• Directions for this task: Beginning with the line that holds "F -5.518 -7.742 -5.504" in the data below, give again every line through the one that holds "F -10.964 -7.357 -0.626", exactly as written.

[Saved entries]
======

Relaxed point defects in ReO2F3 (Cmce)

Each is one defect in a periodic cell, named by the atoms that it adds and removes. Nearby atoms may have rearranged, and its site needn't be the most stable one. Unless it was free, the lattice is the bulk crystal's, which may come from another functional.

Os in place of one Re atom (F48O32OsRe15, charge -1, atomic moments summing to 1.9 μB), loosely relaxed in r2SCAN+rVV10:
96
Lattice="0 -9.8097 0 -11.0273 0 0 0 0 -13.3322" pbc="T T T"
Re -2.537 -0.002 -13.324
F -5.506 -6.918 -12.407
F -2.541 -6.438 -12.371
F -0.015 -2.014 -12.409
F -2.959 -1.535 -12.357
F -8.505 -6.415 -12.346
F -8.201 -1.602 -12.31
O -9.479 -9.098 -12.195
F -6.768 -9.133 -12.25
F -4.197 -9.126 -12.245
O -1.5 -9.124 -12.186
F -9.747 -4.211 -12.25
O -7.031 -4.21 -12.211
O -4.005 -4.223 -12.207
F -1.309 -4.218 -12.238
Re -5.528 -8.108 -10.962
Re -11.017 -3.173 -10.956
F -11.023 -4.856 -10.155
F -5.501 -9.781 -10.141
O -6.841 -7.447 -10.14
O -4.208 -7.441 -10.146
O -9.708 -2.517 -10.127
O -1.31 -2.518 -10.136
F -11.01 -9.772 -9.857
O -9.697 -7.43 -9.865
O -1.309 -7.435 -9.876
F -5.519 -4.866 -9.858
O -6.834 -2.522 -9.874
O -4.198 -2.53 -9.879
Re -11.018 -8.096 -9.061
Re -5.518 -3.186 -9.064
F -9.726 -9.123 -7.754
O -7.022 -9.129 -7.791
O -3.996 -9.128 -7.801
F -1.291 -9.126 -7.761
O -9.516 -4.219 -7.797
F -6.814 -4.212 -7.763
F -4.225 -4.216 -7.761
O -1.523 -4.223 -7.799
F -11.024 -6.923 -7.6
F -8.053 -6.438 -7.635
F -2.984 -6.442 -7.633
F -5.514 -2.013 -7.606
F -8.487 -1.536 -7.635
F -2.534 -1.54 -7.639
Re -8.466 -4.903 -6.668
Re -2.572 -4.905 -6.668
Re -8.076 -0.003 -6.665
Re -2.946 -0.003 -6.673
F -8.491 -8.279 -5.699
F -2.538 -8.281 -5.698
F -5.515 -7.795 -5.725
F -8.052 -3.368 -5.7
F -2.983 -3.368 -5.7
F -0.009 -2.888 -5.74
F -6.813 -5.593 -5.579
F -4.224 -5.591 -5.572
F -9.729 -0.693 -5.577
F -1.297 -0.691 -5.576
O -9.517 -5.585 -5.539
O -1.52 -5.586 -5.538
O -7.025 -0.686 -5.537
O -4.001 -0.689 -5.549
Re -5.522 -6.617 -4.271
Re -11.026 -1.721 -4.275
O -6.841 -7.279 -3.461
O -4.204 -7.272 -3.451
F -5.53 -4.935 -3.481
O -9.707 -2.394 -3.477
O -1.316 -2.381 -3.457
F -11.023 -0.045 -3.481
O -9.718 -7.296 -3.217
O -1.319 -7.281 -3.201
F -11.017 -4.95 -3.18
O -6.855 -2.352 -3.175
O -4.22 -2.385 -3.196
F -5.483 -0.033 -3.189
Re -11.02 -6.635 -2.383
Re -5.525 -1.705 -2.367
O -9.422 -0.734 -1.199
F -9.741 -5.605 -1.091
O -7.024 -5.596 -1.12
O -4.001 -5.582 -1.134
F -1.306 -5.587 -1.097
F -6.727 -0.667 -1.056
F -4.165 -0.704 -1.099
O -1.469 -0.679 -1.107
F -2.956 -8.282 -0.964
F -8.188 -8.21 -1.037
F -8.507 -3.396 -0.99
F -2.537 -3.368 -0.966
F -0.019 -7.796 -0.931
F -5.498 -2.902 -0.926
Re -8.079 -4.905 -0.002
Re -2.951 -4.903 -0.002
Os -8.424 -0.002 -0.011

Os in place of one Re atom (F48O32OsRe15, charge +1), loosely relaxed in r2SCAN+rVV10:
96
Lattice="0 -9.8097 0 -11.0273 0 0 0 0 -13.3322" pbc="T T T"
Os -8.459 -9.784 -13.26
F -8.14 -6.385 -12.499
F -6.767 -9.252 -12.377
O -1.39 -9.288 -12.368
F -5.478 -6.979 -12.419
F -2.501 -6.532 -12.384
F -1.199 -4.348 -12.351
O -7.051 -3.942 -12.356
F -10.967 -2.162 -12.404
F -3.092 -1.551 -12.423
O -9.331 -8.791 -12.221
O -3.9 -4.287 -12.167
F -4.089 -9.035 -12.082
F -8.343 -1.385 -12.087
F -9.668 -4.386 -11.955
Re -5.481 -8.05 -10.902
Re -0.123 -3.279 -10.904
O -6.957 -7.543 -10.269
O -1.514 -2.568 -10.279
F -5.488 -9.74 -10.156
F -0.255 -4.919 -10.058
O -4.36 -7.243 -9.956
O -9.927 -2.586 -9.98
O -4.423 -2.476 -10.03
F -10.787 -9.779 -9.905
O -9.852 -7.275 -9.942
F -5.725 -4.831 -9.947
O -1.419 -7.693 -9.827
O -7.028 -2.518 -9.692
Re -11.01 -8.127 -9.059
Re -5.61 -3.191 -9.073
O -3.779 -9.047 -7.973
F -4.12 -4.25 -8.045
O -9.377 -4.297 -7.875
F -9.536 -8.971 -7.842
F -1.075 -9.33 -7.73
F -2.766 -6.371 -7.733
O -1.449 -4.055 -7.692
O -6.872 -9.244 -7.628
F -0.067 -6.966 -7.61
F -7.926 -6.502 -7.583
F -6.677 -4.294 -7.646
F -5.443 -2.079 -7.587
F -2.555 -1.565 -7.631
F -8.569 -1.502 -7.561
Re -2.894 -9.783 -6.743
Re -8.417 -4.966 -6.662
Re -2.588 -4.828 -6.718
Re -8.068 -0.005 -6.586
F -4.315 -5.689 -5.878
F -2.382 -8.261 -5.815
F -3.268 -3.357 -5.808
F -10.931 -2.838 -5.777
F -8.047 -3.422 -5.698
O -4.097 -0.497 -5.683
F -8.438 -8.259 -5.646
F -5.574 -7.862 -5.574
O -9.558 -5.622 -5.609
F -9.876 -0.519 -5.62
O -1.645 -5.427 -5.454
F -1.43 -0.793 -5.476
F -6.864 -5.655 -5.417
O -7.175 -0.775 -5.38
Re -5.349 -6.548 -4.272
Re -10.988 -1.71 -4.299
F -5.197 -4.796 -3.664
O -3.917 -7.144 -3.613
O -9.577 -2.236 -3.536
O -1.054 -7.281 -3.427
O -1.167 -2.518 -3.445
F -0.075 -0.059 -3.438
O -4.113 -2.079 -3.298
O -6.506 -7.095 -3.175
O -6.712 -2.537 -3.174
O -9.474 -7.174 -3.1
F -10.878 -4.893 -3.075
F -5.863 -0.008 -2.973
Re -10.913 -6.622 -2.417
Re -5.472 -1.718 -2.385
O -7.217 -5.123 -1.366
O -1.757 -0.788 -1.287
F -1.372 -5.776 -1.208
F -7.948 -8.466 -1.105
O -4.068 -5.648 -1.077
F -3.04 -8.295 -0.953
F -10.99 -7.908 -1.044
F -2.507 -3.486 -1.001
F -5.295 -2.916 -0.979
F -4.468 -0.566 -0.981
F -9.827 -5.648 -0.876
F -7.123 -1.05 -0.922
O -9.676 -0.608 -0.901
F -8.965 -3.225 -0.771
Re -2.931 -5.001 -0.014
Re -8.159 -4.73 -0.024
Re -2.616 -0.041 -0.047

Os in place of one Re atom (F48O32OsRe15, charge +1), loosely relaxed in HSE06:
96
Lattice="0 -9.8097 0 -11.0273 0 0 0 0 -13.3322" pbc="T T T"
Os -8.434 -9.782 -13.265
F -8.169 -6.369 -12.492
O -1.421 -9.288 -12.386
F -6.76 -9.249 -12.383
F -5.478 -6.991 -12.419
F -2.472 -6.516 -12.382
O -7.079 -3.945 -12.375
F -10.965 -2.167 -12.398
F -3.123 -1.533 -12.421
F -1.196 -4.339 -12.347
O -9.305 -8.792 -12.244
O -3.877 -4.289 -12.188
F -4.098 -9.029 -12.087
F -8.306 -1.369 -12.091
F -9.674 -4.378 -11.955
Re -5.479 -8.052 -10.907
Re -0.122 -3.277 -10.907
O -6.939 -7.549 -10.273
O -1.496 -2.568 -10.283
F -5.478 -9.735 -10.167
F -0.255 -4.912 -10.066
O -4.37 -7.251 -9.967
F -5.727 -4.825 -9.951
O -9.941 -2.592 -9.984
O -4.433 -2.482 -10.034
F -10.78 -9.769 -9.905
O -9.861 -7.283 -9.945
O -1.402 -7.69 -9.829
O -7.012 -2.52 -9.7
Re -11.008 -8.124 -9.068
Re -5.61 -3.19 -9.086
F -4.13 -4.242 -8.054
O -3.753 -9.043 -7.951
F -9.545 -8.962 -7.845
O -9.349 -4.302 -7.85
F -1.07 -9.317 -7.741
F -2.8 -6.352 -7.742
F -6.669 -4.286 -7.656
O -1.484 -4.059 -7.673
O -6.902 -9.247 -7.609
F -0.067 -6.973 -7.622
F -7.889 -6.489 -7.584
F -5.443 -2.086 -7.606
F -8.596 -1.482 -7.565
F -2.521 -1.547 -7.637
Re -2.87 -9.782 -6.742
Re -8.388 -4.97 -6.659
Re -2.617 -4.828 -6.718
Re -8.092 -0.005 -6.583
F -4.325 -5.702 -5.865
F -2.349 -8.28 -5.806
F -3.303 -3.377 -5.804
F -10.929 -2.828 -5.761
F -8.012 -3.444 -5.688
O -4.065 -0.496 -5.699
F -8.471 -8.277 -5.636
F -5.575 -7.861 -5.554
O -9.525 -5.623 -5.623
F -9.884 -0.527 -5.609
O -1.674 -5.428 -5.475
F -1.42 -0.799 -5.471
F -6.855 -5.667 -5.404
O -7.2 -0.775 -5.4
Re -5.35 -6.555 -4.258
Re -10.99 -1.707 -4.289
F -5.198 -4.812 -3.654
O -3.931 -7.145 -3.605
O -9.594 -2.229 -3.531
O -1.046 -7.274 -3.416
O -1.155 -2.51 -3.442
F -0.074 -0.064 -3.434
O -4.131 -2.077 -3.295
O -6.495 -7.098 -3.17
O -6.7 -2.525 -3.17
O -9.496 -7.164 -3.094
F -10.886 -4.897 -3.066
F -5.862 -0.012 -2.967
Re -10.919 -6.618 -2.412
Re -5.474 -1.714 -2.385
O -7.239 -5.13 -1.349
O -1.783 -0.789 -1.268
F -1.366 -5.778 -1.206
F -7.919 -8.483 -1.112
O -4.04 -5.65 -1.061
F -3.069 -8.311 -0.96
F -10.997 -7.897 -1.049
F -2.481 -3.503 -1.009
F -5.294 -2.904 -0.985
F -4.474 -0.569 -0.989
F -9.834 -5.655 -0.877
F -7.118 -1.052 -0.922
O -9.648 -0.603 -0.888
F -8.992 -3.244 -0.782
Re -2.911 -5.001 -0.015
Re -8.179 -4.729 -0.026
Re -2.639 -0.041 -0.049

Os in place of one Re atom (F48O32OsRe15, atomic moments summing to 0.9 μB), loosely relaxed in HSE06:
96
Lattice="0 -9.8097 0 -11.0273 0 0 0 0 -13.3322" pbc="T T T"
Re -2.56 -0.004 -13.327
F -5.51 -6.953 -12.411
F -2.505 -6.416 -12.366
F -0.009 -2.024 -12.408
F -3.003 -1.513 -12.359
F -6.79 -9.138 -12.266
F -8.529 -6.403 -12.341
F -8.176 -1.569 -12.325
O -9.399 -9.095 -12.202
F -4.212 -9.116 -12.243
O -1.529 -9.127 -12.206
F -9.745 -4.197 -12.249
O -7.059 -4.208 -12.232
O -3.979 -4.223 -12.228
F -1.3 -4.201 -12.237
Re -5.5 -8.099 -10.952
Re -11.025 -3.175 -10.951
F -5.5 -9.777 -10.179
F -11.025 -4.851 -10.17
O -6.815 -7.458 -10.15
O -4.212 -7.43 -10.13
O -9.728 -2.52 -10.132
O -1.3 -2.517 -10.139
O -9.722 -7.422 -9.861
O -1.296 -7.429 -9.868
O -6.816 -2.519 -9.876
O -4.215 -2.531 -9.877
F -11.017 -9.758 -9.841
F -5.527 -4.859 -9.843
Re -11.023 -8.085 -9.053
Re -5.519 -3.182 -9.063
F -9.733 -9.109 -7.761
O -7.05 -9.133 -7.773
O -3.972 -9.133 -7.782
F -1.29 -9.113 -7.768
O -9.489 -4.223 -7.774
F -6.81 -4.198 -7.767
F -4.232 -4.204 -7.766
O -1.553 -4.227 -7.781
F -0.002 -6.937 -7.595
F -8.01 -6.415 -7.636
F -3.03 -6.419 -7.63
F -5.515 -2.025 -7.611
F -8.528 -1.513 -7.635
F -2.494 -1.515 -7.639
Re -8.442 -4.903 -6.665
Re -2.596 -4.903 -6.667
Re -8.097 -0.003 -6.664
Re -2.927 -0.003 -6.67
F -8.531 -8.301 -5.694
F -2.497 -8.301 -5.7
F -5.513 -7.782 -5.717
F -8.007 -3.392 -5.694
F -3.027 -3.388 -5.701
F -0.012 -2.876 -5.744
O -9.488 -5.582 -5.555
F -6.806 -5.607 -5.569
F -4.229 -5.601 -5.561
O -1.548 -5.579 -5.557
F -9.736 -0.708 -5.57
O -7.052 -0.682 -5.552
O -3.976 -0.683 -5.563
F -1.294 -0.701 -5.566
Re -5.52 -6.621 -4.267
Re -0.002 -1.732 -4.283
O -6.821 -7.281 -3.457
F -5.529 -4.943 -3.491
O -9.73 -2.403 -3.48
O -1.303 -2.385 -3.466
F -11.018 -0.061 -3.491
O -4.22 -7.272 -3.448
O -9.739 -7.293 -3.212
O -1.31 -7.281 -3.199
F -11.024 -4.955 -3.168
O -4.23 -2.399 -3.222
O -6.832 -2.343 -3.168
F -5.492 -0.038 -3.154
Re -0.003 -6.632 -2.389
Re -5.499 -1.717 -2.383
O -9.351 -0.736 -1.185
F -9.739 -5.617 -1.094
O -7.051 -5.597 -1.101
O -3.973 -5.58 -1.118
F -1.295 -5.6 -1.097
F -4.178 -0.718 -1.112
O -1.498 -0.68 -1.092
F -2.999 -8.308 -0.968
F -8.167 -8.245 -1.022
F -8.531 -3.409 -0.997
F -2.501 -3.386 -0.974
F -6.75 -0.664 -1.045
F -0.015 -7.785 -0.934
F -5.503 -2.866 -0.926
Re -8.102 -4.905 -0.002
Re -2.929 -4.901 -0.004
Os -8.392 -0.004 -0.012

Os in place of one Re atom (F48O32OsRe15, charge -1, atomic moments summing to 1.8 μB), loosely relaxed in HSE06:
96
Lattice="0 -9.8097 0 -11.0273 0 0 0 0 -13.3322" pbc="T T T"
Re -8.093 -4.909 -13.328
Re -2.925 -4.903 -13.33
Re -2.545 -0.002 -13.322
F -5.504 -6.916 -12.393
F -2.501 -6.421 -12.361
F -0.023 -2.028 -12.403
F -8.54 -6.388 -12.324
F -8.189 -1.608 -12.277
F -2.971 -1.517 -12.347
O -9.501 -9.113 -12.19
F -6.725 -9.121 -12.236
F -4.183 -9.115 -12.235
O -1.516 -9.123 -12.2
F -9.756 -4.202 -12.239
O -7.056 -4.21 -12.223
O -3.972 -4.225 -12.218
F -1.302 -4.216 -12.222
Re -5.537 -8.107 -10.963
Re -11.003 -3.166 -10.953
O -4.219 -7.455 -10.162
F -11.007 -4.847 -10.16
F -5.5 -9.77 -10.135
O -6.83 -7.444 -10.139
O -9.715 -2.514 -10.121
O -1.288 -2.527 -10.138
O -9.712 -7.433 -9.895
O -1.287 -7.43 -9.907
F -5.525 -4.859 -9.853
O -6.822 -2.52 -9.889
O -4.216 -2.527 -9.897
F -0.001 -9.777 -9.841
Re -11.017 -8.094 -9.095
Re -5.52 -3.179 -9.085
F -9.734 -9.109 -7.774
O -7.057 -9.125 -7.777
O -3.966 -9.122 -7.782
F -1.292 -9.102 -7.774
O -9.497 -4.217 -7.78
F -6.817 -4.197 -7.776
F -4.222 -4.201 -7.775
O -1.54 -4.222 -7.783
F -8.023 -6.414 -7.652
F -2.493 -1.512 -7.654
F -11.022 -6.934 -7.64
F -3.014 -6.417 -7.648
F -5.515 -2.02 -7.631
F -8.531 -1.514 -7.646
Re -8.451 -4.905 -6.674
Re -2.585 -4.906 -6.674
Re -8.103 -0.002 -6.67
Re -2.922 -0.001 -6.675
F -8.533 -8.298 -5.7
F -2.496 -8.3 -5.695
F -5.515 -7.788 -5.71
F -8.021 -3.395 -5.698
F -3.011 -3.393 -5.702
F -0.006 -2.878 -5.708
O -9.496 -5.591 -5.567
F -6.814 -5.611 -5.578
F -4.219 -5.609 -5.568
O -1.536 -5.59 -5.568
F -9.736 -0.706 -5.571
O -7.058 -0.689 -5.564
O -3.971 -0.69 -5.573
F -1.296 -0.708 -5.571
Re -5.525 -6.626 -4.257
Re -11.024 -1.722 -4.248
O -6.831 -7.282 -3.455
F -5.534 -4.946 -3.49
O -9.721 -2.388 -3.451
F -0.004 -0.041 -3.495
O -4.226 -7.276 -3.435
O -1.295 -2.38 -3.434
O -9.727 -7.302 -3.217
O -1.301 -7.273 -3.192
F -11.006 -4.965 -3.171
O -4.239 -2.367 -3.183
O -6.851 -2.346 -3.172
F -5.494 -0.04 -3.192
Re -11.009 -6.646 -2.378
Re -5.539 -1.702 -2.362
O -9.454 -0.72 -1.176
F -8.182 -8.204 -1.051
F -9.748 -5.622 -1.09
O -7.045 -5.603 -1.095
O -3.968 -5.582 -1.112
F -1.297 -5.59 -1.098
F -6.684 -0.674 -1.059
F -4.15 -0.715 -1.107
O -1.482 -0.676 -1.088
F -2.97 -8.3 -0.97
F -8.543 -3.432 -0.999
F -2.497 -3.384 -0.962
F -0.031 -7.786 -0.928
F -5.502 -2.898 -0.934
Os -8.431 -0.003 -0.002

One Re vacancy (F48O32Re15, net moment 1 μB), relaxed in r2SCAN+rVV10:
95
Lattice="0 -9.8097 0 -11.0273 0 0 -11.0273 -9.8097 -13.3322" pbc="T T T"
Re -13.62 -19.51 -13.255
Re -14.076 -14.701 -13.229
F -19.545 -16.133 -13.029
F -17.573 -18.774 -12.695
O -18.003 -14.022 -12.586
O -20.315 -18.888 -12.542
F -12.234 -14.217 -12.356
F -13.652 -16.25 -12.335
F -11.116 -11.987 -12.33
F -13.991 -11.256 -12.345
O -12.35 -9.118 -12.339
F -16.592 -16.589 -12.192
F -15.096 -9.071 -12.113
F -20.65 -14.074 -12.042
O -14.908 -13.933 -11.997
F -20.109 -10.206 -11.435
Re -16.981 -8.202 -11.053
Re -11.145 -13.143 -10.901
F -17.094 -9.963 -10.487
O -18.389 -17.408 -10.377
O -10.239 -7.754 -10.347
F -11.086 -14.832 -10.164
O -12.572 -12.641 -10.186
O -9.974 -12.397 -9.971
O -15.774 -7.781 -9.955
O -17.857 -12.77 -9.776
O -15.316 -12.132 -9.815
F -16.054 -14.706 -9.572
F -11.456 -10.025 -9.614
O -12.729 -7.709 -9.565
Re -11.225 -8.275 -9.101
Re -16.429 -13.022 -8.941
F -9.586 -9.161 -8.136
O -9.129 -14.102 -7.964
O -14.677 -9.521 -7.851
F -10.822 -6.965 -7.864
F -8.301 -11.304 -7.803
O -6.925 -9.038 -7.762
F -14.174 -6.261 -7.746
O -12.29 -14.206 -7.557
F -14.914 -13.622 -7.59
F -16.664 -11.796 -7.579
F -6.445 -14.177 -7.52
F -7.742 -6.49 -7.496
F -12.958 -11.481 -7.436
F -12.075 -9.094 -7.331
Re -8.084 -9.777 -6.806
Re -8.278 -4.938 -6.677
Re -13.759 -10.074 -6.565
Re -13.507 -5.008 -6.581
F -9.81 -10.605 -5.943
F -8.746 -8.311 -5.91
F -7.942 -13.186 -5.761
O -14.885 -10.918 -5.65
F -15.327 -5.515 -5.659
O -9.49 -5.543 -5.691
O -12.676 -6.042 -5.562
O -7.176 -10.385 -5.534
F -13.731 -8.551 -5.538
F -5.518 -7.742 -5.504
F -13.682 -13.417 -5.393
F -10.899 -12.78 -5.436
F -6.864 -5.608 -5.258
F -12.282 -10.622 -5.17
Re -10.61 -11.449 -4.189
Re -5.351 -6.512 -4.136
O -5.846 -12.124 -3.948
O -9.088 -11.922 -3.664
F -10.495 -9.688 -3.688
O -3.9 -7.051 -3.499
F -5.28 -4.804 -3.451
F -5.218 -9.63 -3.355
F -11.357 -5.063 -3.344
O -6.485 -7.159 -3.09
O -12.104 -7.604 -3.019
O -11.613 -2.24 -2.996
O -3.629 -11.699 -2.911
O -9.563 -6.986 -2.855
Re -5.377 -11.286 -2.577
Re -11.065 -6.528 -2.27
F -6.968 -10.625 -1.918
O -7.538 -4.906 -1.726
F -5.619 -2.837 -1.368
F -1.656 -5.661 -1.266
O -1.831 -10.426 -1.236
F -10.141 -5.001 -1.139
F -4.465 -10.423 -1.023
F -10.229 -10.153 -0.998
F -3.094 -8.205 -0.875
O -4.279 -5.467 -0.879
F -2.62 -3.388 -0.873
F -10.964 -7.357 -0.626
F -8.821 -2.873 -0.644
O -8.97 -9.483 -0.274
Re -8.269 -4.582 -0.252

======

• Result for this exercise:
F -5.518 -7.742 -5.504
F -13.682 -13.417 -5.393
F -10.899 -12.78 -5.436
F -6.864 -5.608 -5.258
F -12.282 -10.622 -5.17
Re -10.61 -11.449 -4.189
Re -5.351 -6.512 -4.136
O -5.846 -12.124 -3.948
O -9.088 -11.922 -3.664
F -10.495 -9.688 -3.688
O -3.9 -7.051 -3.499
F -5.28 -4.804 -3.451
F -5.218 -9.63 -3.355
F -11.357 -5.063 -3.344
O -6.485 -7.159 -3.09
O -12.104 -7.604 -3.019
O -11.613 -2.24 -2.996
O -3.629 -11.699 -2.911
O -9.563 -6.986 -2.855
Re -5.377 -11.286 -2.577
Re -11.065 -6.528 -2.27
F -6.968 -10.625 -1.918
O -7.538 -4.906 -1.726
F -5.619 -2.837 -1.368
F -1.656 -5.661 -1.266
O -1.831 -10.426 -1.236
F -10.141 -5.001 -1.139
F -4.465 -10.423 -1.023
F -10.229 -10.153 -0.998
F -3.094 -8.205 -0.875
O -4.279 -5.467 -0.879
F -2.62 -3.388 -0.873
F -10.964 -7.357 -0.626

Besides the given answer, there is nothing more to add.